Print the records below exactly; all of them are needed.

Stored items
━━━━━━━━━━━━━━━━━━━━

Computed values

When a Cu contact on AlN (0001) is calculated with r²SCAN with HSE06 band edges (remark: this method failed its lab check), the n-type SBH is 2.54 eV and the p-type SBH is 3.07 eV.
When ZrAg on AlN(10-10) is calculated with r²SCAN with HSE06 band edges (remark: this method failed its lab check), the n-type SBH is 2.28 eV and the p-type SBH is 3.33 eV.
We ran r²SCAN with HSE06 band edges on a PtTe$_2$ contact on Si (110) (remark: this method failed its lab check) and found that its n-type SBH is 0.61 eV and its p-type SBH is 0.51 eV.
We ran r²SCAN+rVV10 with HSE06 band edges on a ZrN (100)/ScAlN$_2$ (010) [wurtzite (10-10)] stack (remark: this method failed a lab check: a barrier's change between two metals on one substrate) and found that its n-type SBH is 1.52 eV and its p-type SBH is 2.69 eV.
When CuAu(101) on MgGa2O4(001) (spinel structure) is calculated with r²SCAN+rVV10 with HSE06 band edges, the n-type SBH is 2.22 eV.
We ran r²SCAN+rVV10 with HSE06 band edges on a Pt (111) contact to ML GeSe (remark: the sheet didn't stay whole; this method failed a lab check: a barrier's change between two contacts, against spectra) and found that its n-type SBH is 1.156 eV and its p-type SBH is 0.714 eV.
When a Ni$_3$Sn$_4$ (001)/ZrS$_3$ (001) stack is calculated with r²SCAN+rVV10 with HSE06 band edges (remark: this method failed a lab check: a barrier's change between two metals on one substrate), the n-type SBH is 0.33 eV and the p-type SBH is 1.63 eV.
When a Hf$_3$Rh$_5$ contact on GaN (0001) is calculated with r²SCAN with HSE06 band edges (remark: this method failed its lab check), the n-type SBH is 0.64 eV and the p-type SBH is 2.51 eV.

━━━━━━━━━━━━━━━━━━━━

▶ **Result of this exercise**:
Computed values

When a Cu contact on AlN (0001) is calculated with r²SCAN with HSE06 band edges (remark: this method failed its lab check), the n-type SBH is 2.54 eV and the p-type SBH is 3.07 eV.
When ZrAg on AlN(10-10) is calculated with r²SCAN with HSE06 band edges (remark: this method failed its lab check), the n-type SBH is 2.28 eV and the p-type SBH is 3.33 eV.
We ran r²SCAN with HSE06 band edges on a PtTe$_2$ contact on Si (110) (remark: this method failed its lab check) and found that its n-type SBH is 0.61 eV and its p-type SBH is 0.51 eV.
We ran r²SCAN+rVV10 with HSE06 band edges on a ZrN (100)/ScAlN$_2$ (010) [wurtzite (10-10)] stack (remark: this method failed a lab check: a barrier's change between two metals on one substrate) and found that its n-type SBH is 1.52 eV and its p-type SBH is 2.69 eV.
When CuAu(101) on MgGa2O4(001) (spinel structure) is calculated with r²SCAN+rVV10 with HSE06 band edges, the n-type SBH is 2.22 eV.
We ran r²SCAN+rVV10 with HSE06 band edges on a Pt (111) contact to ML GeSe (remark: the sheet didn't stay whole; this method failed a lab check: a barrier's change between two contacts, against spectra) and found that its n-type SBH is 1.156 eV and its p-type SBH is 0.714 eV.
When a Ni$_3$Sn$_4$ (001)/ZrS$_3$ (001) stack is calculated with r²SCAN+rVV10 with HSE06 band edges (remark: this method failed a lab check: a barrier's change between two metals on one substrate), the n-type SBH is 0.33 eV and the p-type SBH is 1.63 eV.
When a Hf$_3$Rh$_5$ contact on GaN (0001) is calculated with r²SCAN with HSE06 band edges (remark: this method failed its lab check), the n-type SBH is 0.64 eV and the p-type SBH is 2.51 eV.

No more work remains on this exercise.